ASSIGNMENT
Read the listing below and tally the lines that contain "OMat"; the reply is that tally only.

SOURCE DATA

________________________________________

DFT results

crystal; symmetry; system; functional; remark; bulk modulus [GPa]
ordered Ta₀.₅Nb₀.₅C; Pm; -; PET-MAD-S 1.6 (machine-learned potential); -; 236
NiCo₂; Fd-3m; on the lattice of RhCo2; BEEF-vdW; -; 129
Cr3Ni; Pm-3n; -; DFT (PBEsol); -; 271
NaZnP; P-6m2; -; hybrid DFT (HSE06); -; 44
Al₄NP₂As; Pm; -; PET-OMAD-S (machine-learned potential); -; 93
Ti2IrGe2; P4/mbm; -; MACE-MPA-0 (machine-learned potential); -; 182
C₄₄H₃₄N₂Se₆; P-1; -; rVV10; -; 13
ordered Zn₀.₈₇₅Hg₀.₁₂₅Se₀.₈₇₅Te₀.₁₂₅; P3m1; -; Stillinger-Weber (force field); -; 69
AlSBr; P2₁/m; on the lattice of AlSCl; rev-vdW-DF2; -; 28
ordered W₀.₅Mo₀.₅Co; P4/mmm; -; DFT (r2SCAN); -; 290
Nb₃BC₃; Imm2; -; PET-OMat-S (machine-learned potential); -; 270
La₂AgPb; Fm-3m; -; optB86b-vdW; -; 55
CoAg₇; Fm-3m; -; PET-OMat-S (machine-learned potential); not the ground state; 91
MgP2O6; P-31m; -; DFT (r2SCAN); -; 190
MgAgGaSe₃; Cm; -; DFT (PBEsol); -; 55
ordered ZnS₀.₇₅Se₀.₂₅; P-4m2; -; MACE-MPA-0 (machine-learned potential); -; 66
V4PbC2As; P-6m2; -; hybrid DFT (HSE06); -; 175
Ta₅W₄Ru; P4/mmm; -; PET-OMat-S (machine-learned potential); -; 240
NbMoSi2C4; P3m1; -; DFT (PBEsol); -; 210
Ba₂Ag₄InSn₃; P-4m2; -; PET-OMAD-S (machine-learned potential); -; 55
CrIr₂; C2/m; -; DFT (PBEsol); -; 356
Ru3Co; Imm2; -; DFT (r2SCAN); -; 294
PbSi₄O₉; P-6c2; -; DFT (r2SCAN); -; 151
KBiHf2O6; R3; -; DFT (PBEsol); doubtful: two programs disagree under PBEsol; 123
Ti₂FeCu; P4/mmm; -; DFT (PBEsol); -; 173
CdHg₅SSe₅; P3m1; -; PET-MAD-S 1.6 (machine-learned potential); -; 48
Sr2NiPd; P63/mmc; -; DFT (r2SCAN); -; 27
Pd₇Ag₄; C2/m; -; EAM (force field); -; 150
SrAu2Zn2; P4/nmm; -; hybrid DFT (HSE06); -; 66
Ta3VAu2; P1; -; PET-MAD-S 1.6 (machine-learned potential); -; 176
Ca2GeO4; Ama2; -; rigid-ion Morse (force field); -; 77
Sc₃SnP₂; P6₃/mmc; -; HISS; -; 91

________________________________________

RESPONSE AREA
3